The expected answer is the data below, retyped exactly.

START Input

Calculated properties

At the HSE06 level, inverse perovskite Ca<sub>3</sub>SnO (shear strain of +6.75% between the [001] and [110] directions) shows a calculated smallest valence-to-conduction band gap at the same k-point of 0.196 eV.

At the PBE level, Si<sub>2</sub>GeSn (P3m1) (+3% uniaxial deformation along [11-20]) shows a calculated energy band gap of 0.00 eV.

At the r²SCAN level, B2 CoGa (Pm-3m) (-1.6% uniaxial strain along [111]) shows a DOS near E<sub>F</sub> (about ±0.2 eV) of 0.510 states/eV per atom, an average band velocity magnitude at E<sub>F</sub> of 2.649 10⁵ m/s, a strain energy per atom of 2.532 meV atom⁻¹ and a uniaxial stress (+ tensile, − compressive) of -5.404 GPa.

At the LDA level, Cu<sub>2</sub>InGaO<sub>4</sub> (P-3m1) (-1% uniaxial deformation along [0001]) shows a calculated smallest valence-to-conduction band gap at the same k-point of 1.082 eV.

At the LDA level, TiVGe4 (F222) (-1.6% biaxial strain in the (001) plane) shows a DOS near E<sub>F</sub> (about ±0.2 eV) of 0.375 states/eV per atom and a mean in-plane normal stress in the tension-positive convention of -4.384 GPa.

At the PBE level, ilmenite-type MnNiO<sub>3</sub> (R-3) shows a unit-cell parameter a of 4.909 angstrom, a cell length c of 13.59 angstrom, a ρ<sub>calc</sub> of 5.681 g/cm³ and an average distance from each atom to its closest neighbor of 1.901 angstrom. Measurements on MnNiO3 (R-3) find a = 4.905 Å (ilmenite, 298 K).

According to SevenNet-0 (machine-learned potential), Mn<sub>2</sub>CoO<sub>3</sub> (P-3m1) (remark: without LO-TO splitting) has a highest-frequency Γ mode without LO–TO splitting of 426 cm-1.

At the PBEsol level, TaNb<sub>3</sub>N<sub>4</sub> (Imm2) (+2.4% equibiaxial strain in (001), other strain components zero) shows a calculated energy band gap of 0.00 eV.

At the PBE level, HfTaPd<sub>2</sub>Si<sub>4</sub> (Pm) shows a DOS near E<sub>F</sub> (about ±0.2 eV) of 0.316 states/eV per atom.

At the PBEsol level, SnSiO<sub>4</sub> (Cmmm) (-0.8% uniaxial deformation along [100]) shows a lowest zone-center optical phonon frequency (negative if imaginary) of 130.5 cm-1 and an ε<sub>∞</sub> (isotropic average) of 4.064.

According to PET-OMat-S (machine-learned potential), ReNi<sub>2</sub>Zn (Pmmm) has a mean atomic volume of 12.6 Å³ per atom.

According to PET-OMat-S (machine-learned potential), SnMoSe<sub>2</sub>Te<sub>2</sub> (P3m1) (remark: doubtful: it includes the strain energy of another functional's geometry) has an enthalpy of formation of -0.18 eV per atom.

According to HSE06@PBE, β-silicon nitride (P6<sub>3</sub>/m) (+1.2% uniaxial deformation along [1-100]) has a calculated energy band gap of 5.77 eV. Measurements on unstrained Si3N4 (amorphous) find a band gap of 5.0 eV (approximate value).

At the PBE level, In<sub>2</sub>Mn<sub>2</sub>N<sub>3</sub>Cl<sub>3</sub> (P-6m2) shows an enthalpy of formation of -0.04 eV per atom.

At the PBE level, HfZrC<sub>2</sub> (P4/mmm) shows a C33 of 480.0 GPa, a C44 of 161.4 GPa, a Voigt-Reuss-Hill Poisson ratio ν<sub>VRH</sub> of 0.201, a longitudinal wave velocity of the polycrystalline aggregate of 6.927 km/s, a transverse elastic wave velocity in the polycrystal of 4.238 km/s and a Debye temperature Θ<sub>D</sub> from the average sound velocity of 595.4 K.

At the r²SCAN+rVV10 level, a free-standing 2D crystal of ZrPb<sub>3</sub>S<sub>8</sub> shows an ionisation energy of 6.92 eV.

END Input

> _Solution to this problem_
Calculated properties

At the HSE06 level, inverse perovskite Ca<sub>3</sub>SnO (shear strain of +6.75% between the [001] and [110] directions) shows a calculated smallest valence-to-conduction band gap at the same k-point of 0.196 eV.

At the PBE level, Si<sub>2</sub>GeSn (P3m1) (+3% uniaxial deformation along [11-20]) shows a calculated energy band gap of 0.00 eV.

At the r²SCAN level, B2 CoGa (Pm-3m) (-1.6% uniaxial strain along [111]) shows a DOS near E<sub>F</sub> (about ±0.2 eV) of 0.510 states/eV per atom, an average band velocity magnitude at E<sub>F</sub> of 2.649 10⁵ m/s, a strain energy per atom of 2.532 meV atom⁻¹ and a uniaxial stress (+ tensile, − compressive) of -5.404 GPa.

At the LDA level, Cu<sub>2</sub>InGaO<sub>4</sub> (P-3m1) (-1% uniaxial deformation along [0001]) shows a calculated smallest valence-to-conduction band gap at the same k-point of 1.082 eV.

At the LDA level, TiVGe4 (F222) (-1.6% biaxial strain in the (001) plane) shows a DOS near E<sub>F</sub> (about ±0.2 eV) of 0.375 states/eV per atom and a mean in-plane normal stress in the tension-positive convention of -4.384 GPa.

At the PBE level, ilmenite-type MnNiO<sub>3</sub> (R-3) shows a unit-cell parameter a of 4.909 angstrom, a cell length c of 13.59 angstrom, a ρ<sub>calc</sub> of 5.681 g/cm³ and an average distance from each atom to its closest neighbor of 1.901 angstrom. Measurements on MnNiO3 (R-3) find a = 4.905 Å (ilmenite, 298 K).

According to SevenNet-0 (machine-learned potential), Mn<sub>2</sub>CoO<sub>3</sub> (P-3m1) (remark: without LO-TO splitting) has a highest-frequency Γ mode without LO–TO splitting of 426 cm-1.

At the PBEsol level, TaNb<sub>3</sub>N<sub>4</sub> (Imm2) (+2.4% equibiaxial strain in (001), other strain components zero) shows a calculated energy band gap of 0.00 eV.

At the PBE level, HfTaPd<sub>2</sub>Si<sub>4</sub> (Pm) shows a DOS near E<sub>F</sub> (about ±0.2 eV) of 0.316 states/eV per atom.

At the PBEsol level, SnSiO<sub>4</sub> (Cmmm) (-0.8% uniaxial deformation along [100]) shows a lowest zone-center optical phonon frequency (negative if imaginary) of 130.5 cm-1 and an ε<sub>∞</sub> (isotropic average) of 4.064.

According to PET-OMat-S (machine-learned potential), ReNi<sub>2</sub>Zn (Pmmm) has a mean atomic volume of 12.6 Å³ per atom.

According to PET-OMat-S (machine-learned potential), SnMoSe<sub>2</sub>Te<sub>2</sub> (P3m1) (remark: doubtful: it includes the strain energy of another functional's geometry) has an enthalpy of formation of -0.18 eV per atom.

According to HSE06@PBE, β-silicon nitride (P6<sub>3</sub>/m) (+1.2% uniaxial deformation along [1-100]) has a calculated energy band gap of 5.77 eV. Measurements on unstrained Si3N4 (amorphous) find a band gap of 5.0 eV (approximate value).

At the PBE level, In<sub>2</sub>Mn<sub>2</sub>N<sub>3</sub>Cl<sub>3</sub> (P-6m2) shows an enthalpy of formation of -0.04 eV per atom.

At the PBE level, HfZrC<sub>2</sub> (P4/mmm) shows a C33 of 480.0 GPa, a C44 of 161.4 GPa, a Voigt-Reuss-Hill Poisson ratio ν<sub>VRH</sub> of 0.201, a longitudinal wave velocity of the polycrystalline aggregate of 6.927 km/s, a transverse elastic wave velocity in the polycrystal of 4.238 km/s and a Debye temperature Θ<sub>D</sub> from the average sound velocity of 595.4 K.

At the r²SCAN+rVV10 level, a free-standing 2D crystal of ZrPb<sub>3</sub>S<sub>8</sub> shows an ionisation energy of 6.92 eV.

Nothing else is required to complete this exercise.